▶ _TRY IT_
Every line from the one containing "Calculated properties" to the one containing "intrinsic atomic orbital charge on the central Sc: 1.45" in the records below, both included, must be set down exactly, and no other line.

▶ _INFORMATION PROVIDED_
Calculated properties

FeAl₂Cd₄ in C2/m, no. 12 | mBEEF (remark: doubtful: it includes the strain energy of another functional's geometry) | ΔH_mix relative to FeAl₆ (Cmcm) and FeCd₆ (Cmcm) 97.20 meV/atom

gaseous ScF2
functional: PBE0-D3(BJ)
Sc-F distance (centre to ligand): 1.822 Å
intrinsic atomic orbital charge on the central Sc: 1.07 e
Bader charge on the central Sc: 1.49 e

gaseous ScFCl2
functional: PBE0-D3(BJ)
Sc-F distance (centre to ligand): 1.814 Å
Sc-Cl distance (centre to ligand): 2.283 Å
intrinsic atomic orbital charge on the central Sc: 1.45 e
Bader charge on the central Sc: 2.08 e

...

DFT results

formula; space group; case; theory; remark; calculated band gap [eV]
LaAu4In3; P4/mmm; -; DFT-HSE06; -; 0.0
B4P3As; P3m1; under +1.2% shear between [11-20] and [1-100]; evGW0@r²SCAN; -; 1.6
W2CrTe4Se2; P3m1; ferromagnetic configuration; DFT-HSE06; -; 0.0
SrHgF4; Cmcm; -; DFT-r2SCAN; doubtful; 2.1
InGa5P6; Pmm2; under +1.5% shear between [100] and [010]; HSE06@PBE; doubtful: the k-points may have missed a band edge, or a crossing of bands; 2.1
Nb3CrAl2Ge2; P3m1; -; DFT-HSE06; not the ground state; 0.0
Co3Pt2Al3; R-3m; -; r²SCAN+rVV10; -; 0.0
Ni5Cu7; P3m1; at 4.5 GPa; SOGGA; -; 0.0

▶ _THE ANSWER_
Calculated properties

FeAl₂Cd₄ in C2/m, no. 12 | mBEEF (remark: doubtful: it includes the strain energy of another functional's geometry) | ΔH_mix relative to FeAl₆ (Cmcm) and FeCd₆ (Cmcm) 97.20 meV/atom

gaseous ScF2
functional: PBE0-D3(BJ)
Sc-F distance (centre to ligand): 1.822 Å
intrinsic atomic orbital charge on the central Sc: 1.07 e
Bader charge on the central Sc: 1.49 e

gaseous ScFCl2
functional: PBE0-D3(BJ)
Sc-F distance (centre to ligand): 1.814 Å
Sc-Cl distance (centre to ligand): 2.283 Å
intrinsic atomic orbital charge on the central Sc: 1.45 e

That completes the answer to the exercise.